● **TASK STATEMENT**
Of all the lines in the entries below, give again exactly those starting at the line containing "Cs2SeI6 (Fm-3m) by" and ending at the line containing "volume 29.8 A^3/atom", both ends included, and no others.

#### INFORMATION GIVEN ####

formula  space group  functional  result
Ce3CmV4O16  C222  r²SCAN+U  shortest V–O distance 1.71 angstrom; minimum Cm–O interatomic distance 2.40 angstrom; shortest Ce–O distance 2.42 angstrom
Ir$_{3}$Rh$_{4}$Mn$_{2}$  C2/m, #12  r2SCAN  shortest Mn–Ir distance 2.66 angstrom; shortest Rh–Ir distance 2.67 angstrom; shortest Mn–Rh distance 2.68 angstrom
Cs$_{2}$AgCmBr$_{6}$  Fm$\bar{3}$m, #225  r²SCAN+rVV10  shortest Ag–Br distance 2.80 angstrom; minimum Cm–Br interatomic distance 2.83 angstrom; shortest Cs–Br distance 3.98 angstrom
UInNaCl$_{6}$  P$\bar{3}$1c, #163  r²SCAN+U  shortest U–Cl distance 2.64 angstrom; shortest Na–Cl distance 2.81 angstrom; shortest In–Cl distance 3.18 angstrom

####
#### INFORMATION GIVEN ####

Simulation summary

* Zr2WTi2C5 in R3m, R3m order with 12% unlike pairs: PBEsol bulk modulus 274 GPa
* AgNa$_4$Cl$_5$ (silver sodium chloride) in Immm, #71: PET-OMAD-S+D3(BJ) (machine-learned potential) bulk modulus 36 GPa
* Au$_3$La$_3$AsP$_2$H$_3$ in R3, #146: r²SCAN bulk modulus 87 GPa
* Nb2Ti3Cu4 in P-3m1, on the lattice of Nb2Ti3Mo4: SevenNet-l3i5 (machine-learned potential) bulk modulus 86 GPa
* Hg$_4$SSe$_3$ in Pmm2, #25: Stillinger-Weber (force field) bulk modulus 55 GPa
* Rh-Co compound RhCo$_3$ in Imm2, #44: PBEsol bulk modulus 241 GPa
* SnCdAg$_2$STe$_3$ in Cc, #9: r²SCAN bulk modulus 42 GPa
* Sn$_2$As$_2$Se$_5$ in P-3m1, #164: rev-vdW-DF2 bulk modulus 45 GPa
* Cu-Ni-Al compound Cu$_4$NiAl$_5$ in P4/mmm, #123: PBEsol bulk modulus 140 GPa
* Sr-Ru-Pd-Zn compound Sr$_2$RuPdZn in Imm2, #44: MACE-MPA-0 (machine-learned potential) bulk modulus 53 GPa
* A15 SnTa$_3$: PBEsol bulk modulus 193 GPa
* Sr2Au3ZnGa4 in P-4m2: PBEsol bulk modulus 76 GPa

####
#### INFORMATION GIVEN ####

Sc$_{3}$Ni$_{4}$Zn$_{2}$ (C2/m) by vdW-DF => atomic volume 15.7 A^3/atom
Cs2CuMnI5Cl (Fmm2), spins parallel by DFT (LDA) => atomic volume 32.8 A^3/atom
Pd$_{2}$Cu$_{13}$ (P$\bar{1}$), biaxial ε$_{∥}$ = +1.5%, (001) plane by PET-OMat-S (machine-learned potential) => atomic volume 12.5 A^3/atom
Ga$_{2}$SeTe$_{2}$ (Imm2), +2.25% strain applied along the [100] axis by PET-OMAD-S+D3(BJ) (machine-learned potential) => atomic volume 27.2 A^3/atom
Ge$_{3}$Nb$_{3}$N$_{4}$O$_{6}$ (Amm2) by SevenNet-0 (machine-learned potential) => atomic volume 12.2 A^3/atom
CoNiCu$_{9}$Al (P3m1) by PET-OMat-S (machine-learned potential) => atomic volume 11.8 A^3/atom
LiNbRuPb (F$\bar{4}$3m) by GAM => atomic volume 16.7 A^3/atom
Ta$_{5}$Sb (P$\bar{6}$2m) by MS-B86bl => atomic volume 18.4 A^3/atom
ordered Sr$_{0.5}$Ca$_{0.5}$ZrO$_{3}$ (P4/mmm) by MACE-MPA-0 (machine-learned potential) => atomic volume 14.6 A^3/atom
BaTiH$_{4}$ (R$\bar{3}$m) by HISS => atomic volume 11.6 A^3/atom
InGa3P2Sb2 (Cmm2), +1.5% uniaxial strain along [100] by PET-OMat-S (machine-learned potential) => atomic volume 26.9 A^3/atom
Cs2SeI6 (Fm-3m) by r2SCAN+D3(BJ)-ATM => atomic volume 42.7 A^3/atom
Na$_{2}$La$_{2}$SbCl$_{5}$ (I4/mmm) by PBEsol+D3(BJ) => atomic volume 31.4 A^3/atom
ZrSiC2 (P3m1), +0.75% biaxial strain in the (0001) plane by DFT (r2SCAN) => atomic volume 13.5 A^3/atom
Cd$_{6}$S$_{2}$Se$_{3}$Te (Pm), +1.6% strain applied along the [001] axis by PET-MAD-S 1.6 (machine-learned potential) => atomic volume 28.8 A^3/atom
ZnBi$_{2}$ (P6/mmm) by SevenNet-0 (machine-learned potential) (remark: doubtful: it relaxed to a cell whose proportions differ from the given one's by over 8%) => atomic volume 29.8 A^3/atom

####

● **SOLUTION FOR THIS PROBLEM**
Cs2SeI6 (Fm-3m) by r2SCAN+D3(BJ)-ATM => atomic volume 42.7 A^3/atom
Na$_{2}$La$_{2}$SbCl$_{5}$ (I4/mmm) by PBEsol+D3(BJ) => atomic volume 31.4 A^3/atom
ZrSiC2 (P3m1), +0.75% biaxial strain in the (0001) plane by DFT (r2SCAN) => atomic volume 13.5 A^3/atom
Cd$_{6}$S$_{2}$Se$_{3}$Te (Pm), +1.6% strain applied along the [001] axis by PET-MAD-S 1.6 (machine-learned potential) => atomic volume 28.8 A^3/atom
ZnBi$_{2}$ (P6/mmm) by SevenNet-0 (machine-learned potential) (remark: doubtful: it relaxed to a cell whose proportions differ from the given one's by over 8%) => atomic volume 29.8 A^3/atom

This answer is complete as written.